▶ **TASK DETAILS**: Lines from the one containing "ML-r²SCAN+rVV10 run on K3ThSn9Sb3Te16Se" through the end of the material below should be given again exactly, with no others.

▶ **EXTRACTED MATERIAL**:

Surrogate-model predictions for possibly hypothetical materials (not first-principles results)

ML-r2SCAN run on Ta-V compound TaV3 [Fm-3m], (210) slab finished: surface energy = 2.6 J/m^2
ML-r²SCAN+D3 run on amorphous Ga9Ge21Te70 (remark: a learned potential made the glass) finished: E_form = 0.0 eV per atom
ML-RPBE run on ScHfGe2 [Amm2], (104) surface finished: adsorption energy of atomic nitrogen at the GGA-RPBE level = -0.8 eV
ML-r2SCAN run on PtAs2O6 [Pmna], 300 K finished: isotopically pure κph = 9 W/(m K)
ML-r2SCAN run on A15 Nb, isolated Ga impurity finished: enthalpy of dissolution of the solute from its elemental form = -1.0 eV
ML-r²SCAN+rVV10 with HSE06 band edges run on titanium dioxide (112) [I41/amd] grown on HfGeTe4(010) finished: valence band step from the substrate to the film = -3.4 eV
ML-r2SCAN run on amorphous Al0.69Si0.2Ti0.11O1.655 (remark: a learned potential made the glass) finished: predicted electronic gap counting tail states = 3.2 eV
ML-r²SCAN with HSE06's shift run on amorphous Cu31S66Se3 (remark: a learned potential made the glass; this method failed a lab check) finished: predicted E_Tauc = 1.6 eV
ML-HSE06 on a learned potential's paths run on CaNb4O11 [P6322], Ca migration by the vacancy mechanism, charge: 2, path: the easiest finished: migration barrier = 1.7 eV
ML-r2SCAN run on RhGeO4 [I41md] finished: predicted energy gap = 0.0 eV
ML-r2SCAN run on Li3In5P12Se3 [P2/m] finished: formation energy = -0.5 eV per atom
ML-r²SCAN with HSE06 band edges run on strontium monosilicide contact on germanium(111) (remark: this method failed a lab check) finished: n-type Schottky barrier = 0.6 eV
ML-r²SCAN+U and HSE06 run on MoGeP3O11 [R-3c] finished: high-frequency dielectric constant ε∞ = 2.8
ML-r2SCAN run on Y6BeSiGe6O24 [P1] finished: mh = 10 mₑ
ML-r2SCAN run on amorphous Fe56Si19Ta25 (remark: a learned potential made the glass; the modulus is about 15% above a fully relaxed glass's) finished: elastic modulus = 167 GPa
ML-HSE06 run on RbInGeCl6 [P-1] finished: high-frequency dielectric constant ε∞ = 3.0
ML-r²SCAN+rVV10 run on Ca4SbNTe [Cmcm] (remark: without LO-TO splitting) finished: highest Γ-point phonon frequency = 453 cm^-1
ML-HSE06 run on lithium palladium fluoride LiPd2F6 [P21/c] finished: predicted energy gap = 1.8 eV
ML-r²SCAN+rVV10 run on C12H10Br2Zn2N2 [P-1] finished: mh = 5 mₑ
ML-r²SCAN with HSE06 band edges run on yttrium monoselenide contact on CdZnTe2(001) (remark: this method failed a lab check) finished: n-type Schottky barrier = 0.6 eV
ML-r²SCAN+rVV10 with HSE06 band edges run on VNi3(001)/gallium(III) selenide (010) stack (remark: this method failed a lab check) finished: n-type Schottky barrier = 0.8 eV
ML-r²SCAN+rVV10 with HSE06 band edges run on Cu2ZnGeS4 [Pc], Zn monovacancy (V_Zn), optimal growth conditions for forming the defect (remark: further charges may be stable) finished: defect formation energy E^f for a mid-gap Fermi level = 0.6 eV
ML-BEEF-vdW, on RPBE's structures run on La-Ir-Ag compound La6Ir3Ag [P21/m], (10-1) slab finished: BEEF-vdW hydrogen adsorption energy E_ads = -0.6 eV
ML-r2SCAN run on Sc3Os on a-Al2O3 (remark: a learned potential made the glass) finished: work per unit area to separate the interface without relaxation = 3.6 J/m^2
ML-r²SCAN+rVV10 run on K3ThSn9Sb3Te16Se [P3m1] finished: predicted energy gap = 0.5 eV
ML-r2SCAN run on Sr-doped Mo at 700 K finished: Gibbs free energy of grain boundary segregation = -2.2 eV
ML-r2SCAN run on In2HfF6 [P-3m1] finished: mh = 0.7 mₑ
ML-r2SCAN run on Sc8CAs3Se3 [R-3m], (10-11) slab finished: surface energy = 1.0 J/m^2
ML-r2SCAN run on Zr2Sc3Ti2Al3 [C2/m] finished: bulk modulus K = 88 GPa
ML-r2SCAN run on LaGdO2Cl2 [P4mm] finished: mh = 2.4 mₑ
ML-r2SCAN run on Ca-Mg-In compound Ca4MgIn5 [P4/mmm], (001) slab finished: surface energy = 0.8 J/m^2
ML-r²SCAN, quasi-harmonic to first order run on Bi2InO4F [I-4m2] finished: r2SCAN-calculated average linear thermal expansivity at room temperature = 10 ppm/K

▶ **ANSWER TO THIS PROBLEM**:
ML-r²SCAN+rVV10 run on K3ThSn9Sb3Te16Se [P3m1] finished: predicted energy gap = 0.5 eV
ML-r2SCAN run on Sr-doped Mo at 700 K finished: Gibbs free energy of grain boundary segregation = -2.2 eV
ML-r2SCAN run on In2HfF6 [P-3m1] finished: mh = 0.7 mₑ
ML-r2SCAN run on Sc8CAs3Se3 [R-3m], (10-11) slab finished: surface energy = 1.0 J/m^2
ML-r2SCAN run on Zr2Sc3Ti2Al3 [C2/m] finished: bulk modulus K = 88 GPa
ML-r2SCAN run on LaGdO2Cl2 [P4mm] finished: mh = 2.4 mₑ
ML-r2SCAN run on Ca-Mg-In compound Ca4MgIn5 [P4/mmm], (001) slab finished: surface energy = 0.8 J/m^2
ML-r²SCAN, quasi-harmonic to first order run on Bi2InO4F [I-4m2] finished: r2SCAN-calculated average linear thermal expansivity at room temperature = 10 ppm/K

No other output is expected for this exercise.